== Instructions to follow ==
For the listing below, print exactly the lines from the line with "film 0.85 eV |" to the line with "defect 0.06 eV |", both included, and nothing beyond them.

== Exercise inputs ==
Simulation summary

| formula | symmetry | system | theory | remark | result |
|---|---|---|---|---|---|
| amorphous InGaZnO4 | - | O atom (neighbours Ga at 1.84 Å (which has 4 O), Zn at 1.86 Å (4 O), In at 2.21 Å (6 O); 2.34 Å from the defect) at an O vacancy holding one H (charge +1; as H on metal; the missing O was bonded to 1 In and 2 Ga; nearest metals Ga at 1.9 Å, Ga at 2.1 Å, In at 2.3 Å, Zn at 2.8 Å and Zn at 3.1 Å) | LAK ΔSCF on r2SCAN geometries | not checked against measurements; a learned potential made the glass; includes a lasting rearrangement of the glass; without the cell's charged background, about 0.2 eV higher per unit of positive charge | O 1s chemical shift in binding energy, referenced to the average of all O sites in the defect-free film -0.03 eV |
| Al-doped HfO2/SiO2 dielectric stack on the (001) surface of silicon | - | O atom (bonded to 1 Si at 1.61 Å and 1 Hf at 1.93 Å with an angle of 156°; 1.5 Å into the amorphous SiO2 from the SiO2/HfO2 interface nearest the channel's upper face) in a stack | PBEsol ΔSCF on HSE06 geometries | atoms' shifts narrowly missed their lab check; one small model of the interface; a final state kept from drawing electrons into an empty level | O 1s core-level shift (CLS) from the average BE inside the amorphous SiO2 covering the channel's upper face -0.66 eV; initial-state component of the O 1s binding-energy shift, referenced to the average peak position inside the a-SiO2 on the channel's top surface 0.02 eV; final-state contribution to the O 1s core-level shift relative to the mean line inside the amorphous SiO2 on the upper face of the channel -0.68 eV |
| cubic In2O3 | - | pair made of interstitial O and a Si atom occupying an In lattice site (O_i–Si_In), charge -1, on the In site with 6 O at 2.13 to 2.23 Å, atom: O with 3 In at 2.07 to 2.10 Å and 1 O at 2.68 Å, 3.1 Å from the defect | r2SCAN ΔSCF | such values missed their lab check | O 1s core-level shift relative to the perfect crystal -1.07 eV; initial-state contribution to the O 1s core-level shift relative to the perfect crystal -1.19 eV; core-hole screening component of the oxygen 1s XPS chemical shift vs. the defect-free crystal 0.12 eV |
| Al2O3/SiO2 on a (001)-oriented silicon substrate | - | O atom (bonded to 1 Si at 1.65 Å and 2 Al at 1.84 to 1.94 Å; 0.7 Å into the amorphous SiO2 from the SiO2/Al2O3 interface nearest the channel's upper face) in a stack | HSE06 ΔSCF | atoms' shifts narrowly missed their lab check; one small model of the interface | O 1s core-level shift (CLS) from the average BE inside the amorphous SiO2 covering the channel's upper face 0.85 eV |
| a-Al2O3-coated a-SiO2 | - | O atom (bonded to 3 Al at 1.78 to 1.94 Å; 3.5 Å from the defect's centre; 3.7 Å into the amorphous Al2O3 from the interface) at an O vacancy (charge 0; 4.4 Å into the amorphous Al2O3 from the interface) in a stack | r2SCAN ΔSCF on HSE06 geometries | atoms' shifts narrowly missed their lab check; one small model of the interface; includes a wider rearrangement of the stack; atoms move off their sites | O 1s core-level shift with respect to the mean binding energy in the interior of a-Al2O3 without the defect 0.23 eV |
| amorphous indium zinc oxide with an atomic In:Zn ratio of 1:1 | - | O atom (neighbours Zn at 1.95 Å (which has 5 O), Zn at 1.98 Å (4 O), Zn at 2.07 Å (5 O), In at 2.24 Å (6 O)), melt-quench model no. 2, without defects | LAK ΔSCF on r2SCAN geometries | not checked against measurements; a learned potential made the glass | O 1s chemical shift in binding energy, referenced to the average of all O sites in the defect-free film -0.35 eV |
| a-Al2O3-coated a-InGa3Zn2O8 | - | O atom (bonded to 3 Al at 1.79 to 1.86 Å; 1.2 Å into the amorphous Al2O3 from the interface) in a stack | PBEsol ΔSCF on HSE06 geometries | atoms' shifts narrowly missed their lab check; one small model of the interface; includes this model's interface dipole | core-level shift (CLS) of O 1s from its mean binding energy at interior sites of the amorphous InGa3Zn2O8 0.44 eV; O 1s XPS shift (initial-state part, referenced to the average peak position inside the amorphous InGa3Zn2O8 film) -0.63 eV; screening contribution to the O 1s binding energy shift relative to the average in the amorphous InGa3Zn2O8 interior 1.07 eV |
| amorphous InGaZnO_x (In/Ga/Zn molar ratio 1/1/4) | - | O atom (of a hydroxyl; neighbours Zn at 2.01 Å (which has 4 O), In at 2.19 Å (6 O), Zn at 2.28 Å (5 O); H at 0.974 Å; 0.97 Å from the defect) at an O vacancy holding two H (charge +2; as one H on metal and a hydroxyl; the missing O was bonded to 2 Ga and 1 Zn; nearest metals Ga at 1.8 Å, Zn at 1.9 Å, Ga at 2.0 Å, Ga at 3.2 Å and Ga at 3.4 Å) | r2SCAN ΔSCF | a learned potential made the glass; without the cell's charged background, about 0.2 eV higher per unit of positive charge | O 1s chemical shift in binding energy, referenced to the average of all O sites in the defect-free film 0.85 eV |
| MIM structure with a monoclinic HfO2(010) dielectric, TiN(001) electrodes and 3.7 × 10¹⁴ cm⁻² of excess O | - | O atom (bonded to 4 Hf at 2.12 to 2.33 Å; 2.5 Å from the defect's centre; 4.3 Å into the monoclinic HfO2(010) from the electrode's outer plane) at an O vacancy (2.0 Å into the monoclinic HfO2(010) from the electrode's outer plane) in a stack | LAK ΔSCF on r2SCAN geometries | atoms' shifts narrowly missed their lab check; one small model of the interface; a lower structure may be missing | O 1s binding energy shift with respect to the same atom without the defect 0.06 eV |
| cation-terminated In0.5Ga0.5As(001) capped with Al2O3 | - | O atom (bonded to 3 Al at 1.77 to 2.12 Å; 2.8 Å from the defect's centre; 2.7 Å into the amorphous Al2O3 from the interface) at an O vacancy (charge 0; 3.3 Å into the amorphous Al2O3 from the interface) in a stack | PBEsol ΔSCF on HSE06 geometries | atoms' shifts narrowly missed their lab check; one small model of the interface; the alloy is an ordered stand-in | O 1s core-level shift with respect to the mean binding energy in the interior of a-Al2O3 without the defect -0.88 eV; O 1s binding energy shift due to initial-state effects, relative to the line averaged over the interior of the amorphous Al2O3 before the defect is introduced -0.22 eV; total minus initial-state O 1s BE shift, both measured from the mean line inside the amorphous Al2O3 with the defect absent -0.66 eV |
| 4H-SiC | P63mc | As on Si's site next to O on C's site, 4H polytype, charge +1, on the C site with 4 Si at 1.88 to 1.90 Å and the Si site with 4 C at 1.88 to 1.89 Å, atom: O with 3 Si at 1.78 to 1.83 Å, part of the defect | r2SCAN ΔSCF | such values missed their lab check | O 1s core-level binding energy shift relative to substitutional O on the C site in charge state +2 -1.28 eV; initial-state contribution to the O 1s core-level shift relative to substitutional O on the C site in charge state +2 -1.82 eV; core-hole screening contribution to the O 1s binding-energy shift with respect to substitutional O_C with charge +2 0.54 eV |
| amorphous InGaZnO_x (In/Ga/Zn molar ratio 3/1/2) | - | O atom (neighbours In at 2.09 Å (which has 5 O), In at 2.15 Å (7 O), Zn at 2.17 Å (5 O), In at 2.18 Å (5 O)), melt-quench model no. 7, without defects | LAK ΔSCF on r2SCAN geometries | not checked against measurements; a learned potential made the glass | O 1s chemical shift in binding energy, referenced to the average of all O sites in the defect-free film 0.00 eV |
| monoclinic ZrO2(001) on amorphous SiO2 | - | O atom (bonded to 3 Zr at 2.05 to 2.10 Å; 5.9 Å into the monoclinic ZrO2 from the interface) in a stack | HSE06 ΔSCF | atoms' shifts narrowly missed their lab check; one small model of the interface | O 1s core-level shift (CLS) referenced to the mean binding energy within the m-ZrO2 layer -0.08 eV |
| HfZrO4 | Pc | interstitial H, polar orthorhombic phase, Hf and Zr in alternate (001) planes, charge -1, atom: O with 2 Hf at 2.07 to 2.26 Å, 2 Zr at 2.13 to 2.49 Å and 2 O at 2.52 Å, 2.1 Å from the defect | HSE06 ΔSCF on r2SCAN geometries | such values missed their lab check | O 1s core-level shift relative to the same site in the perfect crystal -0.17 eV; O 1s core-level shift with respect to the site-averaged pristine bulk value -0.41 eV |
| amorphous InGaZnO_x (In/Ga/Zn molar ratio 1/3/2) | - | O atom (of those within 4 Å) whose 1s level changes most at an O vacancy holding two H (charge 0) | r2SCAN ΔSCF | not checked against measurements; a learned potential made the glass; some sites aren't minima in HSE06; some sites include a lasting rearrangement of the glass | avg. ΔBE(O 1s) (6 sites, vs. mean O BE of the defect-free film) -0.17 eV; XPS binding-energy shift of O 1s from the oxygen average in the defect-free film (lowest value among 6 sites) -0.43 eV; O 1s binding energy minus its mean over O atoms in the defect-free film, highest of 6 sites 0.41 eV; 1σ spread of the O 1s core-level binding-energy shift over 6 sites 0.30 eV |
| amorphous Ga-Zn oxide (Ga:Zn = 2:1) | - | O atom (neighbours Ga at 1.86 Å (which has 4 O), Zn at 1.95 Å (5 O), Ga at 2.03 Å (4 O), Ga at 2.09 Å (5 O); 3.92 Å from the defect) at an O vacancy holding two H (charge 0; as two H on metals; the missing O was bonded to 3 Ga; nearest metals Ga at 1.9 Å, Ga at 2.0 Å, Ga at 2.4 Å, Ga at 3.3 Å and Ga at 3.4 Å) | LAK ΔSCF on r2SCAN geometries | not checked against measurements; a learned potential made the glass | O 1s chemical shift in binding energy, referenced to the average of all O sites in the defect-free film 0.13 eV |
| uncovered (110) face of tungsten | - | O atom (bonded to H and C, and to W of the surface) of intact adsorbed EtCOOH, at a coverage of 0.88/nm² | RPBE ΔSCF on r2SCAN+rVV10 geometries | not checked against measurements | core-level O 1s binding-energy shift (relative to O bonded to H and C in gaseous EtCOOH, after adding the adsorbate-free surface's work function) -1.90 eV |
| uncovered (111) face of aluminum | - | O atom (in CO; bonded to C) of the adsorbed product of the step Ru(dmbd)(CO)3 → Ru(dmbd)(CO)2* + CO* (dmbd = 2,3-dimethylbutadiene), at a coverage of 0.91/nm² | PBEsol ΔSCF on r2SCAN+rVV10 geometries | not checked against measurements; the product may have lower forms | ΔBE(O 1s) vs. O bonded to C in Ru(dmbd)(CO)3(g) (adsorbate-free surface work function added) -2.50 eV |
| hexagonal La2O3 | - | C atom occupying a La lattice site (C_La), charge +1, on the O site with 4 La at 2.37 to 2.45 Å, atom: O with 1 C at 1.31 Å and 3 La at 2.68 to 2.98 Å, 1.3 Å from the defect | PBEsol ΔSCF on r2SCAN geometries | such values missed their lab check | O 1s core-level shift relative to the same site in the perfect crystal 2.24 eV; O 1s core-level shift with respect to the site-averaged pristine bulk value 2.37 eV |
| SiO2 on Si0.75Ge0.25(001) pseudomorphic to Si | - | O atom (bonded to 2 Si at 1.57 to 1.74 Å with an angle of 152°; 3.2 Å from the defect's centre; 2.2 Å into the amorphous SiO2 from the interface) at interstitial H (charge -1; 4.3 Å into the amorphous SiO2 from the interface) in a stack | PBEsol ΔSCF on HSE06 geometries | atoms' shifts narrowly missed their lab check; one small model of the interface; the alloy is an ordered stand-in | O 1s core-level shift with respect to the mean binding energy in the interior of a-SiO2 without the defect -2.15 eV; O 1s binding energy shift due to initial-state effects, relative to the line averaged over the interior of the amorphous SiO2 before the defect is introduced -1.69 eV; total minus initial-state O 1s BE shift, both measured from the mean line inside the amorphous SiO2 with the defect absent -0.46 eV |
| amorphous InGaZnO_x (In/Ga/Zn molar ratio 1/1/2) | - | O atom (neighbours In at 2.03 Å (which has 4 O), Zn at 2.13 Å (4 O), Zn at 2.13 Å (4 O), In at 2.44 Å (6 O); 2.6 Å from the defect) at an O vacancy holding one H (charge +1; as H on metal; the missing O was bonded to 3 In and 1 Zn; nearest metals Zn at 1.9 Å, In at 2.2 Å, In at 2.3 Å, In at 2.7 Å and Zn at 3.6 Å) | LAK ΔSCF on r2SCAN geometries | not checked against measurements; a learned potential made the glass; includes a lasting rearrangement of the glass; without the cell's charged background, about 0.2 eV higher per unit of positive charge | O 1s chemical shift in binding energy, referenced to the average of all O sites in the defect-free film 0.27 eV |
| o-Hf0.5Zr0.5O2(100) on a-SiO2 | - | O atom (bonded to 1 Zr at 2.08 Å and 2 Hf at 2.10 to 2.23 Å; 1.9 Å into the orthorhombic Hf0.5Zr0.5O2 from the interface) in a stack | HSE06 ΔSCF | atoms' shifts narrowly missed their lab check; one small model of the interface; the alloy is an ordered stand-in | O 1s photoelectron peak shift in binding energy, zeroed at the mean line within the orthorhombic Hf0.5Zr0.5O2 film 0.02 eV |
| silanol-terminated SiO2 (α-cristobalite, (101) face) with 4.9 single ≡Si–OH sites per nm² | - | O atom (in CHCl2HfO2; bonded to C and Hf; one of 2 alike) of the adsorbed product of the step O-HfCl3* + HCOOH → O-HfCl2(O2CH)* + HCl (earlier: HfCl4 binds at O-H and loses Cl as HCl), at a coverage of 0.61/nm² | PBEsol ΔSCF on r2SCAN+rVV10 geometries | not checked against measurements; the product may have lower forms | O 1s CLS vs. C-bonded O in gas-phase HCOOH -0.43 eV |
| amorphous InGaZnO_x (In/Ga/Zn molar ratio 4/2/3) | - | O atom (neighbours Zn at 1.86 Å (which has 4 O), Zn at 1.88 Å (4 O), In at 2.05 Å (5 O); 2.45 Å from the defect) at interstitial H (charge -1; as H on metal; nearest metals In at 1.9 Å, In at 2.1 Å, In at 3.0 Å, Zn at 3.3 Å and Ga at 3.6 Å) | HSE06 ΔSCF on r2SCAN geometries | not checked against measurements; a learned potential made the glass; usually not the lowest form at this charge; without the cell's charged background, about 0.2 eV higher per unit of positive charge | O 1s chemical shift in binding energy, referenced to the average of all O sites in the defect-free film -0.68 eV |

== Exercise solution ==
| amorphous InGaZnO_x (In/Ga/Zn molar ratio 1/1/4) | - | O atom (of a hydroxyl; neighbours Zn at 2.01 Å (which has 4 O), In at 2.19 Å (6 O), Zn at 2.28 Å (5 O); H at 0.974 Å; 0.97 Å from the defect) at an O vacancy holding two H (charge +2; as one H on metal and a hydroxyl; the missing O was bonded to 2 Ga and 1 Zn; nearest metals Ga at 1.8 Å, Zn at 1.9 Å, Ga at 2.0 Å, Ga at 3.2 Å and Ga at 3.4 Å) | r2SCAN ΔSCF | a learned potential made the glass; without the cell's charged background, about 0.2 eV higher per unit of positive charge | O 1s chemical shift in binding energy, referenced to the average of all O sites in the defect-free film 0.85 eV |
| MIM structure with a monoclinic HfO2(010) dielectric, TiN(001) electrodes and 3.7 × 10¹⁴ cm⁻² of excess O | - | O atom (bonded to 4 Hf at 2.12 to 2.33 Å; 2.5 Å from the defect's centre; 4.3 Å into the monoclinic HfO2(010) from the electrode's outer plane) at an O vacancy (2.0 Å into the monoclinic HfO2(010) from the electrode's outer plane) in a stack | LAK ΔSCF on r2SCAN geometries | atoms' shifts narrowly missed their lab check; one small model of the interface; a lower structure may be missing | O 1s binding energy shift with respect to the same atom without the defect 0.06 eV |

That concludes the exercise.